What the task asks = For each line below that contains the string "Cmmm", copy that line.
***** Data supplied
{"formula": "BaMg₆Sn₆", "sg": "Immm", "xc": "r²SCAN", "spectral width of the hyperbolic regime [eV]": 0.00, "mean imaginary dielectric constant ε₂ due to interband transitions at wavelengths of 800 to 2500 nm": 39}
{"formula": "Y6SbP2Se3", "sg": "C2/m", "xc": "r²SCAN", "spectral width of the hyperbolic regime [eV]": 0.00, "mean imaginary dielectric constant ε₂ due to interband transitions at wavelengths of 800 to 2500 nm": 15}
{"formula": "CaMg₂Ga", "sg": "Cmcm", "xc": "r²SCAN", "spectral width of the hyperbolic regime [eV]": 0.00, "mean imaginary dielectric constant ε₂ due to interband transitions at wavelengths of 800 to 2500 nm": 29}
{"formula": "Sr₂IrInC", "sg": "P4/mmm", "xc": "r²SCAN", "spectral width of the hyperbolic regime [eV]": 0.00, "mean imaginary dielectric constant ε₂ due to interband transitions at wavelengths of 800 to 2500 nm": 23}
{"formula": "Ba₂Zn₃In₄Ge", "sg": "P4̄m2", "xc": "r²SCAN", "spectral width of the hyperbolic regime [eV]": 0.00, "mean imaginary dielectric constant ε₂ due to interband transitions at wavelengths of 800 to 2500 nm": 37}
{"formula": "LaMnNi₄", "sg": "Cmmm", "xc": "r²SCAN", "spectral width of the hyperbolic regime [eV]": 0.00, "mean imaginary dielectric constant ε₂ due to interband transitions at wavelengths of 800 to 2500 nm": 40}
{"formula": "Mg₂CuZn₂", "sg": "Cmc2₁", "xc": "r²SCAN", "spectral width of the hyperbolic regime [eV]": 0.00, "mean imaginary dielectric constant ε₂ due to interband transitions at wavelengths of 800 to 2500 nm": 66}
{"formula": "Sr2PdAg3Sn4", "sg": "P-4m2", "xc": "r²SCAN", "spectral width of the hyperbolic regime [eV]": 0.00, "mean imaginary dielectric constant ε₂ due to interband transitions at wavelengths of 800 to 2500 nm": 29}
{"formula": "Ca3In8", "sg": "C2/m", "xc": "r²SCAN", "spectral width of the hyperbolic regime [eV]": 0.00, "mean imaginary dielectric constant ε₂ due to interband transitions at wavelengths of 800 to 2500 nm": 39}
{"formula": "Pd₆Zn₂P", "sg": "P6̄2m", "xc": "r²SCAN", "spectral width of the hyperbolic regime [eV]": 0.00, "mean imaginary dielectric constant ε₂ due to interband transitions at wavelengths of 800 to 2500 nm": 43}
{"formula": "Sn₂Se₃", "sg": "R3̄c", "xc": "r2SCAN+rVV10", "spectral width of the hyperbolic regime [eV]": 0.04, "mean imaginary dielectric constant ε₂ due to interband transitions at wavelengths of 800 to 2500 nm": 12}
{"formula": "Ti₂IrN", "sg": "R3̄m", "xc": "r²SCAN", "spectral width of the hyperbolic regime [eV]": 0.00, "mean imaginary dielectric constant ε₂ due to interband transitions at wavelengths of 800 to 2500 nm": 35}
{"formula": "Sr3Ni4Al2", "sg": "C2/m", "xc": "r²SCAN", "spectral width of the hyperbolic regime [eV]": 0.00, "mean imaginary dielectric constant ε₂ due to interband transitions at wavelengths of 800 to 2500 nm": 29}
{"formula": "Mg2Pt9Bi", "sg": "P4/mmm", "xc": "r²SCAN", "spectral width of the hyperbolic regime [eV]": 0.00, "mean imaginary dielectric constant ε₂ due to interband transitions at wavelengths of 800 to 2500 nm": 41}
{"formula": "YRh₂", "sg": "P6₃/mmc", "xc": "r²SCAN", "spectral width of the hyperbolic regime [eV]": 0.00, "mean imaginary dielectric constant ε₂ due to interband transitions at wavelengths of 800 to 2500 nm": 61}
{"formula": "ordered Ba₀.₈Sr₀.₂Mg", "sg": "P4/mmm", "xc": "r²SCAN", "spectral width of the hyperbolic regime [eV]": 0.00, "mean imaginary dielectric constant ε₂ due to interband transitions at wavelengths of 800 to 2500 nm": 22}
{"formula": "Mg₁₄CuSb", "sg": "P6̄m2", "xc": "r²SCAN", "spectral width of the hyperbolic regime [eV]": 0.00, "mean imaginary dielectric constant ε₂ due to interband transitions at wavelengths of 800 to 2500 nm": 81}
{"formula": "ScPd₅S", "sg": "P4/mmm", "xc": "r²SCAN", "spectral width of the hyperbolic regime [eV]": 0.00, "mean imaginary dielectric constant ε₂ due to interband transitions at wavelengths of 800 to 2500 nm": 26}
{"formula": "YbAu₂In₄", "sg": "P2₁/m", "xc": "r²SCAN", "spectral width of the hyperbolic regime [eV]": 0.00, "mean imaginary dielectric constant ε₂ due to interband transitions at wavelengths of 800 to 2500 nm": 44}
{"formula": "ordered Sr₀.₅Ca₀.₅Mg₃", "sg": "Amm2", "xc": "r²SCAN", "spectral width of the hyperbolic regime [eV]": 0.00, "mean imaginary dielectric constant ε₂ due to interband transitions at wavelengths of 800 to 2500 nm": 42}
{"formula": "ordered Mg₀.₅Zn₀.₅Ga", "sg": "P4/mmm", "xc": "r²SCAN", "spectral width of the hyperbolic regime [eV]": 0.00, "mean imaginary dielectric constant ε₂ due to interband transitions at wavelengths of 800 to 2500 nm": 44}
{"formula": "Mg₅Pd₂In₅", "sg": "C2/m", "xc": "r²SCAN", "spectral width of the hyperbolic regime [eV]": 0.00, "mean imaginary dielectric constant ε₂ due to interband transitions at wavelengths of 800 to 2500 nm": 53}
{"formula": "BaPtAuIn", "sg": "R3m", "xc": "r²SCAN", "spectral width of the hyperbolic regime [eV]": 0.05, "mean imaginary dielectric constant ε₂ due to interband transitions at wavelengths of 800 to 2500 nm": 27}
{"formula": "ZnInAl", "sg": "P2₁/m", "xc": "r²SCAN", "spectral width of the hyperbolic regime [eV]": 0.00, "mean imaginary dielectric constant ε₂ due to interband transitions at wavelengths of 800 to 2500 nm": 65}
{"formula": "Mg₂AgIn", "sg": "Pmm2", "xc": "r²SCAN", "spectral width of the hyperbolic regime [eV]": 0.00, "mean imaginary dielectric constant ε₂ due to interband transitions at wavelengths of 800 to 2500 nm": 57}
{"formula": "ordered Cu₃In₀.₅Al₀.₅", "sg": "Pmm2", "xc": "r²SCAN", "spectral width of the hyperbolic regime [eV]": 0.00, "mean imaginary dielectric constant ε₂ due to interband transitions at wavelengths of 800 to 2500 nm": 21}
{"formula": "CuC5O2N2H3Br", "sg": "Pmc21", "xc": "r2SCAN+rVV10", "spectral width of the hyperbolic regime [eV]": 0.66, "mean imaginary dielectric constant ε₂ due to interband transitions at wavelengths of 800 to 2500 nm": 0.11}
{"formula": "LaPd4Al", "sg": "Cmmm", "xc": "r²SCAN", "spectral width of the hyperbolic regime [eV]": 0.00, "mean imaginary dielectric constant ε₂ due to interband transitions at wavelengths of 800 to 2500 nm": 45}
{"formula": "AcNiZn", "sg": "P6̄m2", "xc": "r²SCAN", "spectral width of the hyperbolic regime [eV]": 0.00, "mean imaginary dielectric constant ε₂ due to interband transitions at wavelengths of 800 to 2500 nm": 45}
{"formula": "BaLa₂Ag", "sg": "P4mm", "xc": "r²SCAN", "spectral width of the hyperbolic regime [eV]": 0.00, "mean imaginary dielectric constant ε₂ due to interband transitions at wavelengths of 800 to 2500 nm": 38}
{"formula": "CaPtAl9", "sg": "P63/mmc", "xc": "r²SCAN", "spectral width of the hyperbolic regime [eV]": 0.00, "mean imaginary dielectric constant ε₂ due to interband transitions at wavelengths of 800 to 2500 nm": 56}
{"formula": "Mg₃HfPd₄", "sg": "I4/mmm", "xc": "r²SCAN", "spectral width of the hyperbolic regime [eV]": 0.00, "mean imaginary dielectric constant ε₂ due to interband transitions at wavelengths of 800 to 2500 nm": 23}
**********
Problem solution =
{"formula": "LaMnNi₄", "sg": "Cmmm", "xc": "r²SCAN", "spectral width of the hyperbolic regime [eV]": 0.00, "mean imaginary dielectric constant ε₂ due to interband transitions at wavelengths of 800 to 2500 nm": 40}
{"formula": "LaPd4Al", "sg": "Cmmm", "xc": "r²SCAN", "spectral width of the hyperbolic regime [eV]": 0.00, "mean imaginary dielectric constant ε₂ due to interband transitions at wavelengths of 800 to 2500 nm": 45}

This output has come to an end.